• **Task directions**
The data below is to be copied exactly, line by line.
++++
O 10.164 7.029 15.727
Al 1.903 10.298 15.668
Al 6.205 10.901 15.675
O 3.147 3.33 15.902
Al 1.538 2.461 16.101
Al 2.633 5.024 16.132
Al 8.49 6.339 16.114
Al 9.809 8.79 16.094
O 2.246 0.873 16.31
Al 4.605 2.553 16.398
O 0.848 4.216 16.401
O 8.14 8.15 16.423
O 0.462 9.484 16.449
O 7.644 0.581 16.485
O 10.487 1.834 16.499
O 5.91 3.735 16.53
Al 10.116 3.65 16.57
Al 6.368 7.96 16.794
O 5.615 9.715 16.843
O 6.7 6.13 16.931
O 8.786 4.782 17.138
O 4.103 7.595 17.287
Al 7.032 4.391 17.685
O 2.711 10.043 17.712
Al 4.223 9.266 17.805
O 4.34 1.735 17.929
O 2.721 5.173 17.927
O 1.644 2.423 18.098
Al 2.628 0.882 18.154
Al 7.732 1.023 18.175
Al 1.028 9.389 18.161
O 7.578 2.798 18.392
O 10.448 3.373 18.414
Al 1.248 4.223 18.481
Al 2.978 6.816 18.452
Al 10.886 1.662 18.573
O 6.545 8.115 18.639
O 10.235 8.87 18.623
O 1.498 7.758 18.664
O 0.834 0.088 18.838
O 9.303 0.63 18.812
O 0.109 5.585 18.831
O 6.286 4.987 19.145
O 6.386 0.317 19.189
Al 9.541 4.701 19.247
Al 10.665 7.212 19.246
O 8.824 6.434 19.257
Al 7.09 6.615 19.372
Al 5.008 1.456 19.521
O 8.215 3.372 19.611
O 4.498 9.369 19.57
Al 6.306 9.523 19.71
Al 9.488 10.088 19.658
O 3.438 0.692 19.986
O 3.731 6.646 20.1
O 1.898 4.198 20.291
O 7.983 9.627 20.337
O 0.429 1.873 20.444
O 5.834 2.581 20.644
Al 0.83 0.164 20.734
O 1.796 9.629 20.717
Al 6.014 4.577 20.856
Al 3.514 10.085 20.943
O 9.836 4.603 21.013
O 6.312 6.489 20.956
O 10.944 7.384 20.984
Al 2.92 5.411 21.057
O 10.271 10.422 21.16
Al 4.921 7.492 21.33
Al 1.259 3.01 21.438
O 5.979 8.992 21.486
O 4.34 4.533 21.718
Al 1.46 8.133 21.748
Al 0.023 5.745 21.848
Al 6.799 1.947 22.009
O 3.453 8.48 22.012
Al 7.546 9.643 22.047
O 1.801 6.323 22.073
O 8.446 2.384 22.374
O 7.12 4.651 22.358
O 1.022 0.342 22.523
O 2.654 2.421 22.451
Al 8.885 4.263 22.495
O 3.92 0.004 22.584
O 6.831 0.216 22.611
O 0.566 4.047 22.679
Al 10.535 10.257 22.939
Al 4.074 3.304 22.971
O 9.679 5.982 23.042
O 8.934 9.154 23.041
O 4.952 6.781 23.108
Al 2.483 0.827 23.247
O 5.61 2.442 23.211
O 0.614 8.782 23.258
Al 6.418 5.84 23.544
Al 5.346 0.01 23.653
Al 4.022 8.179 23.677
Al 9.176 7.494 23.755
Al 8.929 1.924 24.022
O 7.441 7.213 24.085
O 10.07 0.597 24.217
O 5.33 9.302 24.192
O 9.423 3.654 24.251
Al 0.18 3.965 24.377
O 3.962 3.438 24.715
O 2.731 8.112 24.779
O 2.225 0.53 24.922
O 6.317 4.739 24.942
Al 5.724 2.801 25.042
Al 0.938 8.373 25.029
Al 6.508 8.341 25.125
O 5.264 0.899 25.2
O 7.581 2.053 25.182
O 0.983 5.246 25.215
O 10.147 7.658 25.228
O 0.665 2.599 25.38
Al 0.532 0.752 25.519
++++
• **Output for this task**
O 10.164 7.029 15.727
Al 1.903 10.298 15.668
Al 6.205 10.901 15.675
O 3.147 3.33 15.902
Al 1.538 2.461 16.101
Al 2.633 5.024 16.132
Al 8.49 6.339 16.114
Al 9.809 8.79 16.094
O 2.246 0.873 16.31
Al 4.605 2.553 16.398
O 0.848 4.216 16.401
O 8.14 8.15 16.423
O 0.462 9.484 16.449
O 7.644 0.581 16.485
O 10.487 1.834 16.499
O 5.91 3.735 16.53
Al 10.116 3.65 16.57
Al 6.368 7.96 16.794
O 5.615 9.715 16.843
O 6.7 6.13 16.931
O 8.786 4.782 17.138
O 4.103 7.595 17.287
Al 7.032 4.391 17.685
O 2.711 10.043 17.712
Al 4.223 9.266 17.805
O 4.34 1.735 17.929
O 2.721 5.173 17.927
O 1.644 2.423 18.098
Al 2.628 0.882 18.154
Al 7.732 1.023 18.175
Al 1.028 9.389 18.161
O 7.578 2.798 18.392
O 10.448 3.373 18.414
Al 1.248 4.223 18.481
Al 2.978 6.816 18.452
Al 10.886 1.662 18.573
O 6.545 8.115 18.639
O 10.235 8.87 18.623
O 1.498 7.758 18.664
O 0.834 0.088 18.838
O 9.303 0.63 18.812
O 0.109 5.585 18.831
O 6.286 4.987 19.145
O 6.386 0.317 19.189
Al 9.541 4.701 19.247
Al 10.665 7.212 19.246
O 8.824 6.434 19.257
Al 7.09 6.615 19.372
Al 5.008 1.456 19.521
O 8.215 3.372 19.611
O 4.498 9.369 19.57
Al 6.306 9.523 19.71
Al 9.488 10.088 19.658
O 3.438 0.692 19.986
O 3.731 6.646 20.1
O 1.898 4.198 20.291
O 7.983 9.627 20.337
O 0.429 1.873 20.444
O 5.834 2.581 20.644
Al 0.83 0.164 20.734
O 1.796 9.629 20.717
Al 6.014 4.577 20.856
Al 3.514 10.085 20.943
O 9.836 4.603 21.013
O 6.312 6.489 20.956
O 10.944 7.384 20.984
Al 2.92 5.411 21.057
O 10.271 10.422 21.16
Al 4.921 7.492 21.33
Al 1.259 3.01 21.438
O 5.979 8.992 21.486
O 4.34 4.533 21.718
Al 1.46 8.133 21.748
Al 0.023 5.745 21.848
Al 6.799 1.947 22.009
O 3.453 8.48 22.012
Al 7.546 9.643 22.047
O 1.801 6.323 22.073
O 8.446 2.384 22.374
O 7.12 4.651 22.358
O 1.022 0.342 22.523
O 2.654 2.421 22.451
Al 8.885 4.263 22.495
O 3.92 0.004 22.584
O 6.831 0.216 22.611
O 0.566 4.047 22.679
Al 10.535 10.257 22.939
Al 4.074 3.304 22.971
O 9.679 5.982 23.042
O 8.934 9.154 23.041
O 4.952 6.781 23.108
Al 2.483 0.827 23.247
O 5.61 2.442 23.211
O 0.614 8.782 23.258
Al 6.418 5.84 23.544
Al 5.346 0.01 23.653
Al 4.022 8.179 23.677
Al 9.176 7.494 23.755
Al 8.929 1.924 24.022
O 7.441 7.213 24.085
O 10.07 0.597 24.217
O 5.33 9.302 24.192
O 9.423 3.654 24.251
Al 0.18 3.965 24.377
O 3.962 3.438 24.715
O 2.731 8.112 24.779
O 2.225 0.53 24.922
O 6.317 4.739 24.942
Al 5.724 2.801 25.042
Al 0.938 8.373 25.029
Al 6.508 8.341 25.125
O 5.264 0.899 25.2
O 7.581 2.053 25.182
O 0.983 5.246 25.215
O 10.147 7.658 25.228
O 0.665 2.599 25.38
Al 0.532 0.752 25.519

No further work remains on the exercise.